Instructions for the task: Only the lines from the top of the following listing through the line with "C3Sb5As (R-3m), relaxed" belong in your answer, exactly as written.

(Supplied entries Opens)

Relaxed crystal structures

C3Sb5As (R-3m), relaxed in r2SCAN+rVV10:
{"group": "R-3m", "cell": {"a": 4.211, "c": 85.806}, "sites": [["C", "18f", 0.3334, 0, 0], ["Sb", "6c", 0, 0, 0.0419], ["Sb", "6c", 0, 0, 0.1064], ["Sb", "6c", 0, 0, 0.2452], ["Sb", "6c", 0, 0, 0.3934], ["Sb", "6c", 0, 0, 0.4725], ["As", "6c", 0, 0, 0.1548]]}

C3Sb5As (P-3), relaxed in r2SCAN+rVV10:
{"group": "P-3", "cell": {"a": 4.243, "c": 104.467}, "sites": [["Sb", "2d", "1/3", "2/3", 0.0115], ["Sb", "2c", 0, 0, 0.0263], ["As", "2d", "1/3", "2/3", 0.9533], ["Sb", "2d", "1/3", "2/3", 0.0592], ["Sb", "2c", 0, 0, 0.0811], ["Sb", "2d", "1/3", "2/3", 0.9041], ["Sb", "2d", "1/3", "2/3", 0.1186], ["Sb", "2c", 0, 0, 0.1334], ["As", "2d", "1/3", "2/3", 0.8462], ["Sb", "2d", "1/3", "2/3", 0.1663], ["Sb", "2c", 0, 0, 0.1882], ["Sb", "2d", "1/3", "2/3", 0.7969], ["Sb", "2d", "1/3", "2/3", 0.2257], ["Sb", "2c", 0, 0, 0.2405], ["As", "2d", "1/3", "2/3", 0.7391], ["Sb", "2d", "1/3", "2/3", 0.2734], ["Sb", "2c", 0, 0, 0.2954], ["Sb", "2d", "1/3", "2/3", 0.6898], ["Sb", "2d", "1/3", "2/3", 0.3329], ["Sb", "2c", 0, 0, 0.3477], ["As", "2d", "1/3", "2/3", 0.6319], ["Sb", "2d", "1/3", "2/3", 0.3806], ["Sb", "2c", 0, 0, 0.4028], ["Sb", "2d", "1/3", "2/3", 0.5824], ["C", "2c", 0, 0, 0.452], ["C", "2d", "1/3", "2/3", 0.4521], ["C", "2d", "1/3", "2/3", 0.5479], ["C", "6g", 0.3334, 0, 0.4521], ["C", "2c", 0, 0, 0.484], ["C", "2d", "1/3", "2/3", 0.484], ["C", "2d", "1/3", "2/3", 0.516], ["C", "6g", 0.6667, 0, 0.484]]}

C3Sb5As (Cmm2), relaxed in r2SCAN+rVV10:
{"group": "Cmm2", "cell": {"a": 6.675, "b": 6.572, "c": 17.861}, "sites": [["C", "4c", 0.25, 0.25, 0], ["C", "4c", 0.25, 0.25, 0.3424], ["C", "4c", 0.25, 0.25, 0.6848], ["Sb", "4d", 0.2197, 0, 0.079], ["Sb", "4d", 0.2196, 0, 0.4214], ["As", "4d", 0.1956, 0, 0.7508], ["Sb", "4e", 0, 0.279, 0.9215], ["Sb", "4e", 0, 0.2781, 0.2638], ["Sb", "4e", 0, 0.2824, 0.6052]]}

C3Sb5As (P-1), relaxed in r2SCAN+rVV10:
{"group": "P-1", "cell": {"a": 8.477, "b": 4.24, "c": 53.192, "alpha": 91.52, "beta": 91.42, "gamma": 120.01}, "sites": [["Sb", "2i", 0.1647, 0.6721, 0.0221], ["Sb", "2i", 0.6854, 0.6925, 0.0212], ["As", "2i", 0.0143, 0.0301, 0.0473], ["Sb", "2i", 0.518, 0.0346, 0.0497], ["Sb", "2i", 0.3524, 0.3827, 0.0911], ["Sb", "2i", 0.8784, 0.4084, 0.09], ["As", "2i", 0.2055, 0.7443, 0.1166], ["Sb", "2i", 0.7077, 0.7471, 0.1181], ["Sb", "2i", 0.0679, 0.1209, 0.1589], ["Sb", "2i", 0.5427, 0.096, 0.1599], ["As", "2i", 0.3955, 0.4573, 0.1854], ["Sb", "2i", 0.8975, 0.4599, 0.187], ["Sb", "2i", 0.2593, 0.8351, 0.2276], ["Sb", "2i", 0.7315, 0.8078, 0.2289], ["As", "2i", 0.5848, 0.1695, 0.2545], ["Sb", "2i", 0.0882, 0.1734, 0.2557], ["Sb", "2i", 0.4385, 0.5376, 0.2976], ["Sb", "2i", 0.9327, 0.5321, 0.2984], ["Sb", "2i", 0.279, 0.8877, 0.3264], ["Sb", "2i", 0.7771, 0.8862, 0.3276], ["Sb", "2i", 0.1257, 0.2496, 0.372], ["Sb", "2i", 0.6259, 0.25, 0.3723], ["Sb", "2i", 0.4677, 0.6014, 0.4013], ["Sb", "2i", 0.9693, 0.6029, 0.4013], ["C", "2i", -0.01, -0.0208, 0.4685], ["C", "2i", 0.49, -0.0208, 0.4685], ["C", "2i", 0.1567, 0.6459, 0.4685], ["C", "2i", 0.6567, 0.6459, 0.4685], ["C", "2i", 0.3233, 0.3125, 0.4685], ["C", "2i", 0.8233, 0.3125, 0.4685], ["C", "2i", 0.1567, -0.0208, 0.4685], ["C", "2i", 0.6567, -0.0208, 0.4685], ["C", "2i", -0.01, 0.3125, 0.4685], ["C", "2i", 0.49, 0.3125, 0.4685], ["C", "2i", 0.3233, 0.6459, 0.4685], ["C", "2i", 0.8233, 0.6459, 0.4685]]}

C3Sb5As (P-1), relaxed in r2SCAN+rVV10:
{"group": "P-1", "cell": {"a": 4.224, "b": 4.897, "c": 82.63, "alpha": 90.29, "beta": 90.54, "gamma": 90}, "sites": [["Sb", "2i", 0.2544, 0.9292, 0.0209], ["Sb", "2i", 0.7541, 0.5313, 0.0199], ["As", "2i", 0.2602, 0.0368, 0.0524], ["Sb", "2i", 0.7605, 0.3938, 0.0537], ["Sb", "2i", 0.7672, 0.9679, 0.0929], ["Sb", "2i", 0.2669, 0.5699, 0.0915], ["As", "2i", 0.773, 0.076, 0.1243], ["Sb", "2i", 0.2731, 0.4331, 0.1253], ["Sb", "2i", 0.2819, 1.0041, 0.1646], ["Sb", "2i", 0.7817, 0.606, 0.1634], ["As", "2i", 0.2878, 0.112, 0.1961], ["Sb", "2i", 0.788, 0.469, 0.1971], ["Sb", "2i", 0.7946, 1.0394, 0.2362], ["Sb", "2i", 0.2944, 0.6412, 0.2353], ["As", "2i", 0.8004, 0.1463, 0.2677], ["Sb", "2i", 0.3007, 0.5026, 0.2691], ["Sb", "2i", 0.3084, 1.0867, 0.3071], ["Sb", "2i", 0.8085, 0.6878, 0.3077], ["Sb", "2i", 0.3147, 0.1911, 0.3412], ["Sb", "2i", 0.8148, 0.5896, 0.3418], ["Sb", "2i", 0.8221, 1.0832, 0.3814], ["Sb", "2i", 0.3223, 0.684, 0.3827], ["Sb", "2i", 0.8284, 0.1878, 0.4154], ["Sb", "2i", 0.3286, 0.5883, 0.4167], ["C", "2i", 0.4961, -0.0032, 0.4596], ["C", "2i", 0.4962, 0.4968, 0.4597], ["C", "2i", 0.1626, -0.0032, 0.4596], ["C", "2i", 0.1625, 0.4968, 0.4597], ["C", "2i", 0.6625, 0.2468, 0.4597], ["C", "2i", 0.6626, 0.7469, 0.4597], ["C", "2i", -0.0038, 0.2468, 0.4597], ["C", "2i", -0.004, 0.7468, 0.4597], ["C", "2i", 0.1668, 0, 0.5], ["C", "2i", 0.1668, 0.5, 0.5], ["C", "2i", 0.3332, 0.25, 0.5], ["C", "2i", 0.3332, 0.75, 0.5]]}

C3Sb5As (P-3), relaxed in r2SCAN+rVV10:
{"group": "P-3", "cell": {"a": 4.243, "c": 104.349}, "sites": [["Sb", "2d", "1/3", "2/3", 0.0114], ["Sb", "2c", 0, 0, 0.0263], ["As", "2d", "1/3", "2/3", 0.9533], ["Sb", "2d", "1/3", "2/3", 0.0592], ["Sb", "2c", 0, 0, 0.0812], ["Sb", "2d", "1/3", "2/3", 0.904], ["Sb", "2d", "1/3", "2/3", 0.1187], ["Sb", "2c", 0, 0, 0.1335], ["As", "2d", "1/3", "2/3", 0.8461], ["Sb", "2d", "1/3", "2/3", 0.1664], ["Sb", "2c", 0, 0, 0.1883], ["Sb", "2d", "1/3", "2/3", 0.7969], ["Sb", "2d", "1/3", "2/3", 0.2258], ["Sb", "2c", 0, 0, 0.2406], ["As", "2d", "1/3", "2/3", 0.739], ["Sb", "2d", "1/3", "2/3", 0.2735], ["Sb", "2c", 0, 0, 0.2955], ["Sb", "2d", "1/3", "2/3", 0.6897], ["Sb", "2d", "1/3", "2/3", 0.333], ["Sb", "2c", 0, 0, 0.3478], ["As", "2d", "1/3", "2/3", 0.6317], ["Sb", "2d", "1/3", "2/3", 0.3807], ["Sb", "2c", 0, 0, 0.403], ["Sb", "2d", "1/3", "2/3", 0.5822], ["C", "6g", 0.3333, 0, 0.452], ["C", "6g", 0.6666, -0.0001, 0.452], ["C", "2c", 0, 0, 0.484], ["C", "2d", "1/3", "2/3", 0.484], ["C", "2d", "1/3", "2/3", 0.516], ["C", "6g", 0.6667, 0, 0.484]]}

C3Sb5As (C2/m), relaxed in r2SCAN+rVV10:
{"group": "C2/m", "cell": {"a": 7.347, "b": 4.241, "c": 78.789, "beta": 91.77}, "sites": [["C", "4g", 0, 0.1666, 0], ["C", "8j", 0.0147, 0.3333, 0.0427], ["C", "8j", 0.1519, 0.1667, 0.9573], ["C", "8j", 0.1667, 0.3334, 0], ["C", "8j", 0.1814, 0.1666, 0.0427], ["Sb", "4i", 0.046, 0, 0.137], ["Sb", "4i", 0.067, 0, 0.2004], ["Sb", "4i", 0.1146, 0, 0.3434], ["Sb", "4i", 0.1388, 0, 0.4161], ["Sb", "4i", 0.1617, 0, 0.4851], ["Sb", "4i", 0.1881, 0, 0.5642], ["Sb", "4i", 0.2351, 0, 0.7056], ["Sb", "4i", 0.2561, 0, 0.7691], ["Sb", "4i", 0.3037, 0, 0.9121], ["Sb", "4i", 0.3695, 0, 0.1076], ["Sb", "4i", 0.3939, 0, 0.1808], ["Sb", "4i", 0.417, 0, 0.2505], ["Sb", "4i", 0.4414, 0, 0.3237], ["Sb", "4i", 0.4624, 0, 0.3871], ["Sb", "4i", 0.4885, 0, 0.4655], ["As", "4i", 0.0928, 0, 0.2778], ["As", "4i", 0.2097, 0, 0.6295], ["As", "4i", 0.2819, 0, 0.8464]]}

(Supplied entries Closes)

The answer:
Relaxed crystal structures

C3Sb5As (R-3m), relaxed in r2SCAN+rVV10:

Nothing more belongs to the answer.